WHAT THE TASK ASKS: Lines below starting with the line with "- AgFeZr2F11 (C2/m), Y" and going on through the line with "- Sc₁₀Sb₃As₃ (No." must be output exactly; the rest of the records must be left out.

SOURCE MATERIAL:
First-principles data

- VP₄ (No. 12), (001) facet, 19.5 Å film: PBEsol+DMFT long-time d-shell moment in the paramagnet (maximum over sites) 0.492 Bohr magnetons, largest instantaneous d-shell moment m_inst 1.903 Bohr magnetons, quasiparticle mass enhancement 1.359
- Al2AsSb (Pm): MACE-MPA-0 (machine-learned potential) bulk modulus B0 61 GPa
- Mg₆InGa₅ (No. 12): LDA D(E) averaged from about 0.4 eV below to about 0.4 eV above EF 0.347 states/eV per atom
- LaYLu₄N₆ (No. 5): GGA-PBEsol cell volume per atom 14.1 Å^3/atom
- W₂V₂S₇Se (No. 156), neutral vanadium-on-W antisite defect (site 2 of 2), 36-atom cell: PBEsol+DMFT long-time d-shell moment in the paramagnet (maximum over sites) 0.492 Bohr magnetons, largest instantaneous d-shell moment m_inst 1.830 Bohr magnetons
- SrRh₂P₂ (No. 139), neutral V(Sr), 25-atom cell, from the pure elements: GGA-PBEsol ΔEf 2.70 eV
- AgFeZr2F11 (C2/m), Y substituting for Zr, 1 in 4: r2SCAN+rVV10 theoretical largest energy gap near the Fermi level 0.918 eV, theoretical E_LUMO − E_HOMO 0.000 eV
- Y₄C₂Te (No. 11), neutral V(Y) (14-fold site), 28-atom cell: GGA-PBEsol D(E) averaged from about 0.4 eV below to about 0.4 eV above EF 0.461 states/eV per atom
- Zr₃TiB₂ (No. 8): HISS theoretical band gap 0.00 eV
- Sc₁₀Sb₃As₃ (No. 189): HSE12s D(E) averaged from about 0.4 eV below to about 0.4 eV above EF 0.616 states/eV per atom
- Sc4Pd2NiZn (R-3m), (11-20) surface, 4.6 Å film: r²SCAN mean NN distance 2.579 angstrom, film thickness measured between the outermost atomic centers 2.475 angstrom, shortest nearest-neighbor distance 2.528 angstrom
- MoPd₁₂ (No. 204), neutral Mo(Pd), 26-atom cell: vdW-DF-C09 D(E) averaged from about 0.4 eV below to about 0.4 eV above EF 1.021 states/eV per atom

==

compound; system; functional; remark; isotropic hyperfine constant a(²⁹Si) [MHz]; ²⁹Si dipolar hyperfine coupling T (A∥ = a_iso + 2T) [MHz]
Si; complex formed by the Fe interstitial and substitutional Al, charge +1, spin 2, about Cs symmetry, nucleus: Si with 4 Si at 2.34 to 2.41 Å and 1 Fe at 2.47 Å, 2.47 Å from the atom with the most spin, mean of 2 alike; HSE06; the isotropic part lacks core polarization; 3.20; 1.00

--

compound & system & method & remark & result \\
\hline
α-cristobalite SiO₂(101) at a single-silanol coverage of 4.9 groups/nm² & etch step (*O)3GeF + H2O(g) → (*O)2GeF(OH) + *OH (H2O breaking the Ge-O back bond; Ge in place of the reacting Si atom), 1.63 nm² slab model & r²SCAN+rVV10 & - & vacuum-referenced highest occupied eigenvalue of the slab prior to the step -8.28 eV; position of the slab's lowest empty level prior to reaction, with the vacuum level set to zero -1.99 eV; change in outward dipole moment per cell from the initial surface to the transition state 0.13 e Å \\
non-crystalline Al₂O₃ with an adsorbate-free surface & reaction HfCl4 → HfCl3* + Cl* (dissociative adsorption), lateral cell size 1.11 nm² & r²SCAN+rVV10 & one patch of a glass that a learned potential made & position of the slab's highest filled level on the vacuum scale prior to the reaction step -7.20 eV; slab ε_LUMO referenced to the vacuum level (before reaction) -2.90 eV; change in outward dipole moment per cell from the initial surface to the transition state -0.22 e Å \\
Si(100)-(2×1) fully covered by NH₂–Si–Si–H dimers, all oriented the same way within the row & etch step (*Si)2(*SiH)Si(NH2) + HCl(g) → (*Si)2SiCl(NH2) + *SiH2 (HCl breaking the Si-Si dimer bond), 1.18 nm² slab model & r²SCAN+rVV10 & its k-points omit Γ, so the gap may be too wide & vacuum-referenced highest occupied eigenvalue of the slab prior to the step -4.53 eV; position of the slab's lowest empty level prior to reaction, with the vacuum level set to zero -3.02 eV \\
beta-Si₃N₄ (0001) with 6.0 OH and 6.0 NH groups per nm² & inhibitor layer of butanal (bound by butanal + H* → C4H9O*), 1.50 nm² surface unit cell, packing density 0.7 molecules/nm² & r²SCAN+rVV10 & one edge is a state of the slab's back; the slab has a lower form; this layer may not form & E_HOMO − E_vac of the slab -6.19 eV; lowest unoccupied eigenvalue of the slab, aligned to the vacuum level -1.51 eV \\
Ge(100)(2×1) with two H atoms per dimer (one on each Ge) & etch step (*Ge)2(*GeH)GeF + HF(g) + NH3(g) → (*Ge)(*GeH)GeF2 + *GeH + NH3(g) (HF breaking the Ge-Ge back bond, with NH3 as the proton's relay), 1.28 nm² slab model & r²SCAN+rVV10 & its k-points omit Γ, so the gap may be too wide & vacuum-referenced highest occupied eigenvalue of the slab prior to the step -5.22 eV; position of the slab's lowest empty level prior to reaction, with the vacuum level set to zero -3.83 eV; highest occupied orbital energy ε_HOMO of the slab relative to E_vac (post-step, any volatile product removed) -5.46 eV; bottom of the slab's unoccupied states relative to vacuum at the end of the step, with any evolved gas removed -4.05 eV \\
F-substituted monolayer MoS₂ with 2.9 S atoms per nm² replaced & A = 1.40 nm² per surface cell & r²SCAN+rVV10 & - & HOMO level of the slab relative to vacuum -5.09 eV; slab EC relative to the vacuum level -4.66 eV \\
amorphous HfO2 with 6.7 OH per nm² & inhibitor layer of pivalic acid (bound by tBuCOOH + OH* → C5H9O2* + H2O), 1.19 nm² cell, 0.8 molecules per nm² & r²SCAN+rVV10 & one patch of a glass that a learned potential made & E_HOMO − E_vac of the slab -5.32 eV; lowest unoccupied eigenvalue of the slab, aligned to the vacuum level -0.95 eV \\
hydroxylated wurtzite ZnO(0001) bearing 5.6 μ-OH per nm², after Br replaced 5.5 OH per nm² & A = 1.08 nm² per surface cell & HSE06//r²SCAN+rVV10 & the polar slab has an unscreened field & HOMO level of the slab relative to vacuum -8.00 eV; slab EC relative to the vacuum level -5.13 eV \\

WRITTEN SOLUTION:
- AgFeZr2F11 (C2/m), Y substituting for Zr, 1 in 4: r2SCAN+rVV10 theoretical largest energy gap near the Fermi level 0.918 eV, theoretical E_LUMO − E_HOMO 0.000 eV
- Y₄C₂Te (No. 11), neutral V(Y) (14-fold site), 28-atom cell: GGA-PBEsol D(E) averaged from about 0.4 eV below to about 0.4 eV above EF 0.461 states/eV per atom
- Zr₃TiB₂ (No. 8): HISS theoretical band gap 0.00 eV
- Sc₁₀Sb₃As₃ (No. 189): HSE12s D(E) averaged from about 0.4 eV below to about 0.4 eV above EF 0.616 states/eV per atom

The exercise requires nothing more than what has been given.